● Required action:
Your answer should hold exactly the lines from the one with "Answer: bulk modulus 27 GPa" through the last line of the material below, nothing before and nothing extra.

● Extracted entries:
Task: estimate the r2SCAN+rVV10 result for Ga3Te2Se (#63).
Answer: bulk modulus 27 GPa

Q: What does DFT (PBEsol) give for AgIn3 (#221)?
A: The bulk modulus is 55 GPa.

Task: estimate the r2SCAN meta-GGA result for InSnTaO6 (#149).
Answer: bulk modulus 224 GPa

Task: estimate the r2SCAN+rVV10 result for In2SiTe (#122).
Answer: bulk modulus 48 GPa

Q: What does r2SCAN meta-GGA give for Ir4Ge3Sb6Te3 (R-3)?
A: The bulk modulus is 103 GPa.

Task: estimate the r2SCAN meta-GGA result for KAg3Au2 (P6/mmm).
Answer: bulk modulus 69 GPa

Q: What does r2SCAN+rVV10 give for MoO2 (P63/mmc)?
A: The bulk modulus is 112 GPa.

Task: estimate the r2SCAN meta-GGA result for Tb4Hf3O12 (#2).
Answer: bulk modulus 178 GPa

Q: What does r2SCAN meta-GGA give for Ta2AuC (#194)?
A: The bulk modulus is 232 GPa.

Task: estimate the r2SCAN+rVV10 result for ordered BeTe0.75S0.25 (#121).
Answer: bulk modulus 68 GPa

Q: What does r2SCAN meta-GGA give for Ta5W2Mo2B2 (#65)?
A: The bulk modulus is 266 GPa.

Q: What does r2SCAN+rVV10 give for Cu2CdPtO4 (#12)?
A: The bulk modulus is 140 GPa.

● Task result:
Answer: bulk modulus 27 GPa

Q: What does DFT (PBEsol) give for AgIn3 (#221)?
A: The bulk modulus is 55 GPa.

Task: estimate the r2SCAN meta-GGA result for InSnTaO6 (#149).
Answer: bulk modulus 224 GPa

Task: estimate the r2SCAN+rVV10 result for In2SiTe (#122).
Answer: bulk modulus 48 GPa

Q: What does r2SCAN meta-GGA give for Ir4Ge3Sb6Te3 (R-3)?
A: The bulk modulus is 103 GPa.

Task: estimate the r2SCAN meta-GGA result for KAg3Au2 (P6/mmm).
Answer: bulk modulus 69 GPa

Q: What does r2SCAN+rVV10 give for MoO2 (P63/mmc)?
A: The bulk modulus is 112 GPa.

Task: estimate the r2SCAN meta-GGA result for Tb4Hf3O12 (#2).
Answer: bulk modulus 178 GPa

Q: What does r2SCAN meta-GGA give for Ta2AuC (#194)?
A: The bulk modulus is 232 GPa.

Task: estimate the r2SCAN+rVV10 result for ordered BeTe0.75S0.25 (#121).
Answer: bulk modulus 68 GPa

Q: What does r2SCAN meta-GGA give for Ta5W2Mo2B2 (#65)?
A: The bulk modulus is 266 GPa.

Q: What does r2SCAN+rVV10 give for Cu2CdPtO4 (#12)?
A: The bulk modulus is 140 GPa.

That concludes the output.